ABOUT THIS TASK
Transcribe the records underneath word for word, and leave no line out.

INFORMATION PROVIDED
Q: What does ML-DFT (r2SCAN) give for Tb2Fe3Mn (space group R-3m) (remark: 4f levels left out)?
A: The estimated E$_g$ is 0.00 eV.

Task: estimate the ML-r²SCAN+rVV10 result for Ba$_6$N$_3$Br$_2$Cl (space group P$\bar{3}$m1).
Answer: conduction-band effective mass 0.61 m₀

Task: estimate the ML-DFT (r2SCAN) result for SrFe$_2$Ge$_{10}$ (space group Cmcm).
Answer: intraband plasma frequency 1.80 eV

Q: What does ML-r²SCAN+rVV10 give for Al$_3$In$_4$GaSn$_8$ (space group P4$_2$/mmc)?
A: The estimated E$_g$ is 0.00 eV.

Q: What does ML-DFT (r2SCAN) give for amorphous SiO2/HfO2 with an oxide layer of 75% Na and 25% La (remark: a learned potential made the glass; this method failed a lab check; the HfO2 is largely crystalline)?
A: The ΔV$_T$ is -1.415 V.

Task: estimate the ML-r²SCAN+rVV10 result for Cd$_2$MgTe$_3$ (space group Cc) (remark: without LO-TO splitting).
Answer: highest optical phonon frequency at Γ 251 cm-1

Task: estimate the ML-DFT (r2SCAN) result for the neutral Va$_{\mathrm{O}}$ defect in HfCu$_3$Bi$_2$P$_6$O$_{23}$ (space group P2$_1$/c) (under oxygen-rich conditions).
Answer: ΔE$_f$ 3.69 eV

Q: What does ML-DFT (r2SCAN) give for a-Fe$_{66}$Ga$_{20}$P$_{10}$Co$_4$ (remark: a learned potential made the glass)?
A: The material density is 7.50 g/cc.

Q: What does an ML model of a dielectric-dependent hybrid+SOC give for the Ba$_{0.5}$Ca$_{0.5}$Hf$_{0.25}$Ti$_{0.75}$O$_3$/CaHfO$_3$ heterojunction, coherently strained to (001)-oriented CaTiO$_3$ (remark: this method failed a lab check)?
A: The E$_c$(CaHfO$_3$) - E$_c$(Ba$_{0.5}$Ca$_{0.5}$Hf$_{0.25}$Ti$_{0.75}$O$_3$) is 2.75 eV.

Q: What does ML-DFT (r2SCAN) give for Y2BeC2 (space group Pmna) (remark: without LO-TO splitting)?
A: The highest optical phonon frequency at Γ is 1031 cm-1.

Task: estimate the ML-DFT (r2SCAN) result for the 6H-SiC(000$\bar{1}$)/OsO$_2$ interface.
Answer: areal energy density of the interface -3.12 J/m2

Q: What does ML-r²SCAN with HSE06 band edges give for the Cl$_{\mathrm{O}}$ defect in Li$_4$UO$_5$ (space group I4/m) (in the growth regime where the defect forms most readily) (remark: further charges may be stable)?
A: The midgap formation energy is 1.21 eV.

Task: estimate the ML-r²SCAN+rVV10 result for amorphous Ge3Te62Se35 (remark: a learned potential made the glass).
Answer: material density 5.29 g/cc

Q: What does ML-r²SCAN+rVV10 give for a TiAl(101)/Ta$_2$O$_5$(100) stack (remark: this method failed a lab check)?
A: The work of interfacial separation per unit area is 1.89 J/m2.

Task: estimate the ML-DFT (r2SCAN) result for the interface between largely disordered BeZr and amorphous ZrO$_2$ (remark: a learned potential made the glass; this method failed a lab check).
Answer: gate electrode EWF 3.61 eV

Q: What does ML-DFT (r2SCAN) give for Ag3I2Cl (space group Cmc21)?
A: The hole effective mass m$_h$* is 1.47 m₀.

Task: estimate the ML model of a dielectric-dependent hybrid+SOC result for the Ca$_{0.5}$Sr$_{0.5}$SnO$_3$/Ca$_{0.5}$Ba$_{0.5}$SnO$_3$ heterojunction, coherently strained to (001)-oriented La$_{0.5}$Y$_{0.5}$Ga$_{0.5}$Sc$_{0.5}$O$_3$ (remark: this method failed a lab check).
Answer: E$_v$(Sr$_{0.5}$Ca$_{0.5}$SnO$_3$) - E$_v$(Ba$_{0.5}$Ca$_{0.5}$SnO$_3$) 0.00 eV

Task: estimate the ML-r²SCAN+rVV10 result for BeAl$_2$Sn$_3$MoO$_{13}$ (space group C2/m).
Answer: estimated E$_g$ 1.90 eV

Task: estimate the ML-DFT (r2SCAN) result for Tc3Pt on amorphous SiO2 (remark: a learned potential made the glass; this method failed a lab check).
Answer: gate electrode EWF 4.45 eV

Q: What does ML-r²SCAN+rVV10 with HSE06 band edges give for hexagonal Ti(0001) deposited on cubic LaN(100) (remark: this method failed a lab check)?
A: The electron barrier height is -0.50 eV.

Task: estimate the ML model of a dielectric-dependent hybrid+SOC result for the β-In$_{0.5}$Al$_{0.5}$GaO$_3$/β-AlGa$_{0.75}$In$_{0.25}$O$_3$ heterojunction, coherently strained to (001)-oriented β-In$_{0.25}$Ga$_{1.75}$O$_3$ (remark: this method failed a lab check).
Answer: E$_c$(β-AlIn$_{0.25}$Ga$_{0.75}$O$_3$) - E$_c$(β-Al$_{0.5}$In$_{0.5}$GaO$_3$) 0.49 eV

Q: What does ML-HSE06+SOC give for Si0.0625Ge0.9375/Si0.9375Ge0.0625 on Ge(001) (remark: this method failed a lab check)?
A: The E$_c$(Si$_{0.9375}$Ge$_{0.0625}$) - E$_c$(Si$_{0.0625}$Ge$_{0.9375}$) is -0.74 eV.

Task: estimate the ML-r²SCAN+rVV10 result for non-crystalline Ta$_2$O$_5$/La$_2$O$_3$-doped TiO$_2$ (17.3 mol% Ta$_2$O$_5$ and 6.2 mol% La$_2$O$_3$) (remark: a learned potential made the glass).
Answer: elastic modulus (E) 107 GPa

Q: What does ML-r²SCAN+rVV10 give for BeCoIrSe$_4$(111) surface (space group P2/m)?
A: The E$_{vac}$ − E$_{VBM}$ is 5.33 eV.

Q: What does ML-hybrid DFT (HSE06) give for Li$_4$Gd$_3$ScCl$_{16}$ (space group C2/m)?
A: The clamped-ion dielectric permittivity ε(∞) is 2.87.

Task: estimate the ML-HSE06+SOC result for the Al$_{0.875}$In$_{0.125}$As/InP heterojunction, coherently strained to (001)-oriented GaAs (remark: this method failed a lab check).
Answer: E$_v$(In$_{0.125}$Al$_{0.875}$As) - E$_v$(InP) -0.10 eV

Task: estimate the ML-DFT (r2SCAN) result for Sr3(PO4)2 (space group C2/c).
Answer: estimated E$_g$ 6.01 eV

Q: What does ML-DFT (r2SCAN) give for La$_4$NiAg$_6$Pt$_3$O$_2$ (space group Pm) (remark: without LO-TO splitting)?
A: The highest optical phonon frequency at Γ is 340 cm-1.

Q: What does ML-hybrid DFT (HSE06) give for Sb on Se's site in Zn8TeSe7 (space group F-43m) (remark: further charges may be stable)?
A: The acceptor ionization energy (0/−) is 0.70 eV.

Task: estimate the ML-DFT (r2SCAN) result for the (130) surface of TaSn5 (space group Cmmm).
Answer: surface energy 0.52 J/m2

Task: estimate the ML-DFT (r2SCAN) result for Ca2CuCl6 (space group P4212).
Answer: K$_0$ 27.8 GPa

Task: estimate the ML-DFT (r2SCAN) result for Na in Ti at 600 K.
Answer: free energy of grain boundary segregation -0.27 eV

WRITTEN ANSWER
Q: What does ML-DFT (r2SCAN) give for Tb2Fe3Mn (space group R-3m) (remark: 4f levels left out)?
A: The estimated E$_g$ is 0.00 eV.

Task: estimate the ML-r²SCAN+rVV10 result for Ba$_6$N$_3$Br$_2$Cl (space group P$\bar{3}$m1).
Answer: conduction-band effective mass 0.61 m₀

Task: estimate the ML-DFT (r2SCAN) result for SrFe$_2$Ge$_{10}$ (space group Cmcm).
Answer: intraband plasma frequency 1.80 eV

Q: What does ML-r²SCAN+rVV10 give for Al$_3$In$_4$GaSn$_8$ (space group P4$_2$/mmc)?
A: The estimated E$_g$ is 0.00 eV.

Q: What does ML-DFT (r2SCAN) give for amorphous SiO2/HfO2 with an oxide layer of 75% Na and 25% La (remark: a learned potential made the glass; this method failed a lab check; the HfO2 is largely crystalline)?
A: The ΔV$_T$ is -1.415 V.

Task: estimate the ML-r²SCAN+rVV10 result for Cd$_2$MgTe$_3$ (space group Cc) (remark: without LO-TO splitting).
Answer: highest optical phonon frequency at Γ 251 cm-1

Task: estimate the ML-DFT (r2SCAN) result for the neutral Va$_{\mathrm{O}}$ defect in HfCu$_3$Bi$_2$P$_6$O$_{23}$ (space group P2$_1$/c) (under oxygen-rich conditions).
Answer: ΔE$_f$ 3.69 eV

Q: What does ML-DFT (r2SCAN) give for a-Fe$_{66}$Ga$_{20}$P$_{10}$Co$_4$ (remark: a learned potential made the glass)?
A: The material density is 7.50 g/cc.

Q: What does an ML model of a dielectric-dependent hybrid+SOC give for the Ba$_{0.5}$Ca$_{0.5}$Hf$_{0.25}$Ti$_{0.75}$O$_3$/CaHfO$_3$ heterojunction, coherently strained to (001)-oriented CaTiO$_3$ (remark: this method failed a lab check)?
A: The E$_c$(CaHfO$_3$) - E$_c$(Ba$_{0.5}$Ca$_{0.5}$Hf$_{0.25}$Ti$_{0.75}$O$_3$) is 2.75 eV.

Q: What does ML-DFT (r2SCAN) give for Y2BeC2 (space group Pmna) (remark: without LO-TO splitting)?
A: The highest optical phonon frequency at Γ is 1031 cm-1.

Task: estimate the ML-DFT (r2SCAN) result for the 6H-SiC(000$\bar{1}$)/OsO$_2$ interface.
Answer: areal energy density of the interface -3.12 J/m2

Q: What does ML-r²SCAN with HSE06 band edges give for the Cl$_{\mathrm{O}}$ defect in Li$_4$UO$_5$ (space group I4/m) (in the growth regime where the defect forms most readily) (remark: further charges may be stable)?
A: The midgap formation energy is 1.21 eV.

Task: estimate the ML-r²SCAN+rVV10 result for amorphous Ge3Te62Se35 (remark: a learned potential made the glass).
Answer: material density 5.29 g/cc

Q: What does ML-r²SCAN+rVV10 give for a TiAl(101)/Ta$_2$O$_5$(100) stack (remark: this method failed a lab check)?
A: The work of interfacial separation per unit area is 1.89 J/m2.

Task: estimate the ML-DFT (r2SCAN) result for the interface between largely disordered BeZr and amorphous ZrO$_2$ (remark: a learned potential made the glass; this method failed a lab check).
Answer: gate electrode EWF 3.61 eV

Q: What does ML-DFT (r2SCAN) give for Ag3I2Cl (space group Cmc21)?
A: The hole effective mass m$_h$* is 1.47 m₀.

Task: estimate the ML model of a dielectric-dependent hybrid+SOC result for the Ca$_{0.5}$Sr$_{0.5}$SnO$_3$/Ca$_{0.5}$Ba$_{0.5}$SnO$_3$ heterojunction, coherently strained to (001)-oriented La$_{0.5}$Y$_{0.5}$Ga$_{0.5}$Sc$_{0.5}$O$_3$ (remark: this method failed a lab check).
Answer: E$_v$(Sr$_{0.5}$Ca$_{0.5}$SnO$_3$) - E$_v$(Ba$_{0.5}$Ca$_{0.5}$SnO$_3$) 0.00 eV

Task: estimate the ML-r²SCAN+rVV10 result for BeAl$_2$Sn$_3$MoO$_{13}$ (space group C2/m).
Answer: estimated E$_g$ 1.90 eV

Task: estimate the ML-DFT (r2SCAN) result for Tc3Pt on amorphous SiO2 (remark: a learned potential made the glass; this method failed a lab check).
Answer: gate electrode EWF 4.45 eV

Q: What does ML-r²SCAN+rVV10 with HSE06 band edges give for hexagonal Ti(0001) deposited on cubic LaN(100) (remark: this method failed a lab check)?
A: The electron barrier height is -0.50 eV.

Task: estimate the ML model of a dielectric-dependent hybrid+SOC result for the β-In$_{0.5}$Al$_{0.5}$GaO$_3$/β-AlGa$_{0.75}$In$_{0.25}$O$_3$ heterojunction, coherently strained to (001)-oriented β-In$_{0.25}$Ga$_{1.75}$O$_3$ (remark: this method failed a lab check).
Answer: E$_c$(β-AlIn$_{0.25}$Ga$_{0.75}$O$_3$) - E$_c$(β-Al$_{0.5}$In$_{0.5}$GaO$_3$) 0.49 eV

Q: What does ML-HSE06+SOC give for Si0.0625Ge0.9375/Si0.9375Ge0.0625 on Ge(001) (remark: this method failed a lab check)?
A: The E$_c$(Si$_{0.9375}$Ge$_{0.0625}$) - E$_c$(Si$_{0.0625}$Ge$_{0.9375}$) is -0.74 eV.

Task: estimate the ML-r²SCAN+rVV10 result for non-crystalline Ta$_2$O$_5$/La$_2$O$_3$-doped TiO$_2$ (17.3 mol% Ta$_2$O$_5$ and 6.2 mol% La$_2$O$_3$) (remark: a learned potential made the glass).
Answer: elastic modulus (E) 107 GPa

Q: What does ML-r²SCAN+rVV10 give for BeCoIrSe$_4$(111) surface (space group P2/m)?
A: The E$_{vac}$ − E$_{VBM}$ is 5.33 eV.

Q: What does ML-hybrid DFT (HSE06) give for Li$_4$Gd$_3$ScCl$_{16}$ (space group C2/m)?
A: The clamped-ion dielectric permittivity ε(∞) is 2.87.

Task: estimate the ML-HSE06+SOC result for the Al$_{0.875}$In$_{0.125}$As/InP heterojunction, coherently strained to (001)-oriented GaAs (remark: this method failed a lab check).
Answer: E$_v$(In$_{0.125}$Al$_{0.875}$As) - E$_v$(InP) -0.10 eV

Task: estimate the ML-DFT (r2SCAN) result for Sr3(PO4)2 (space group C2/c).
Answer: estimated E$_g$ 6.01 eV

Q: What does ML-DFT (r2SCAN) give for La$_4$NiAg$_6$Pt$_3$O$_2$ (space group Pm) (remark: without LO-TO splitting)?
A: The highest optical phonon frequency at Γ is 340 cm-1.

Q: What does ML-hybrid DFT (HSE06) give for Sb on Se's site in Zn8TeSe7 (space group F-43m) (remark: further charges may be stable)?
A: The acceptor ionization energy (0/−) is 0.70 eV.

Task: estimate the ML-DFT (r2SCAN) result for the (130) surface of TaSn5 (space group Cmmm).
Answer: surface energy 0.52 J/m2

Task: estimate the ML-DFT (r2SCAN) result for Ca2CuCl6 (space group P4212).
Answer: K$_0$ 27.8 GPa

Task: estimate the ML-DFT (r2SCAN) result for Na in Ti at 600 K.
Answer: free energy of grain boundary segregation -0.27 eV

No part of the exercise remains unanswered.